● **Activity**
Copy, from the material below, each line where "same" shows up.

● **Data records**
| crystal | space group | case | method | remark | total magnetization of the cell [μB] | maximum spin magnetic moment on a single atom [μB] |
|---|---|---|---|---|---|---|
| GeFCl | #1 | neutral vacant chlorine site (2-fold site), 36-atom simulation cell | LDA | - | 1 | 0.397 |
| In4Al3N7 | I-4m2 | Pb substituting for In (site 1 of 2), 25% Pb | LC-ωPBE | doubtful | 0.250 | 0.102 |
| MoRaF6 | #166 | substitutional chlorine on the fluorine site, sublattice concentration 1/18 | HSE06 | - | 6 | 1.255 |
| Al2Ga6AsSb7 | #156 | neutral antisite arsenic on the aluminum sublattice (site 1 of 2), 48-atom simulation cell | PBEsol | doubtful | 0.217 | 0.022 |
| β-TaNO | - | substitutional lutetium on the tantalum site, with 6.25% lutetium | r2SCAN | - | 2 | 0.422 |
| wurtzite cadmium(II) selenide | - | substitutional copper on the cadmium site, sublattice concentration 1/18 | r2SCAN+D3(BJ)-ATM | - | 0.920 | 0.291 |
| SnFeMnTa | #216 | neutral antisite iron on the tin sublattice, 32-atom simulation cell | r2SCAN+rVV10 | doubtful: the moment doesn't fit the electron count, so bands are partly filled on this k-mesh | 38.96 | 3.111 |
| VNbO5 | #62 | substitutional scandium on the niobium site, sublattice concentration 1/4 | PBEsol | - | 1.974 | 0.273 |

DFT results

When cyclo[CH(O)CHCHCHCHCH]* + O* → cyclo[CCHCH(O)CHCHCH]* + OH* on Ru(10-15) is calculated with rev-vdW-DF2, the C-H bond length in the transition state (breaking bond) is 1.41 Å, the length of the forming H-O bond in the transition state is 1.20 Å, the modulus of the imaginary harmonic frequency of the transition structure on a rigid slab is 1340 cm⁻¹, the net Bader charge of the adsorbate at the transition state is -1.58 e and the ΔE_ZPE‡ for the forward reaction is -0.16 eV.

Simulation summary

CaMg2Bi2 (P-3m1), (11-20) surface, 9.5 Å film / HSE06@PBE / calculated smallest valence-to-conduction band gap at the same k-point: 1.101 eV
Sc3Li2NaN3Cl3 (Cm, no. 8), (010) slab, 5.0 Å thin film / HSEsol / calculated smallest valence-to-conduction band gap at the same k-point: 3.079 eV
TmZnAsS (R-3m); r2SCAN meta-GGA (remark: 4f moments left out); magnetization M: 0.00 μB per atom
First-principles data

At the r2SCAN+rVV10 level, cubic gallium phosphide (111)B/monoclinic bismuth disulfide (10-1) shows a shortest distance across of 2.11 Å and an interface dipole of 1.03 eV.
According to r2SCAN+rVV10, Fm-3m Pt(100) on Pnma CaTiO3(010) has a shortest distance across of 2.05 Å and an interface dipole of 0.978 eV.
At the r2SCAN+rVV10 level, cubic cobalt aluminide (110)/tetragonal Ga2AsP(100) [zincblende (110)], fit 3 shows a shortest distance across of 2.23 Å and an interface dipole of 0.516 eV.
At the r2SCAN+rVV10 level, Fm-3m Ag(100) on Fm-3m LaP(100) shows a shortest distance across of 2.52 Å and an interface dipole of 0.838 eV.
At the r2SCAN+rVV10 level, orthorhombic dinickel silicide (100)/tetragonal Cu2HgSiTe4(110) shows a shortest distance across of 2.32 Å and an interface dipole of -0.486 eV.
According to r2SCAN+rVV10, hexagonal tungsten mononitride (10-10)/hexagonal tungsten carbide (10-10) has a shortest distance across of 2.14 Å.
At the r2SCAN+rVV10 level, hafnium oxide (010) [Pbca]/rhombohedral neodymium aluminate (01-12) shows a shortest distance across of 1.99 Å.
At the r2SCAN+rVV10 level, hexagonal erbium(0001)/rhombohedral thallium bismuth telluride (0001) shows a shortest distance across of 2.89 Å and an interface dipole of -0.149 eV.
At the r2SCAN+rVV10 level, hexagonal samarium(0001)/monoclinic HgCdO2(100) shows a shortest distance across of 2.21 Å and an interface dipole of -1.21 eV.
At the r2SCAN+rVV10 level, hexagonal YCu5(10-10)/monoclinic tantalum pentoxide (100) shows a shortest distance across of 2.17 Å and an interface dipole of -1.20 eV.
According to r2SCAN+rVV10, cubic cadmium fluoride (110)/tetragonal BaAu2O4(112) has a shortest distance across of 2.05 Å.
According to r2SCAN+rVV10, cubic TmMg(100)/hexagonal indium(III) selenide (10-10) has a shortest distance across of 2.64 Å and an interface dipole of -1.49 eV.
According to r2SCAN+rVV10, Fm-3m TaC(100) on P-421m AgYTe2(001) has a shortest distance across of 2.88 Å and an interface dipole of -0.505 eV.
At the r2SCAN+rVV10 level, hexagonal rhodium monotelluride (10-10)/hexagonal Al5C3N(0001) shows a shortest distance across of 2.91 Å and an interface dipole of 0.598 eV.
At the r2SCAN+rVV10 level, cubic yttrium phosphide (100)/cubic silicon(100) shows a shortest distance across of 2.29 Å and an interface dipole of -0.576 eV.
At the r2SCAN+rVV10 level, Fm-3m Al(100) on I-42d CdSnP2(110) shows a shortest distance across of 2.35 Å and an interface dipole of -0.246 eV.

● **Written response**
CaMg2Bi2 (P-3m1), (11-20) surface, 9.5 Å film / HSE06@PBE / calculated smallest valence-to-conduction band gap at the same k-point: 1.101 eV
Sc3Li2NaN3Cl3 (Cm, no. 8), (010) slab, 5.0 Å thin film / HSEsol / calculated smallest valence-to-conduction band gap at the same k-point: 3.079 eV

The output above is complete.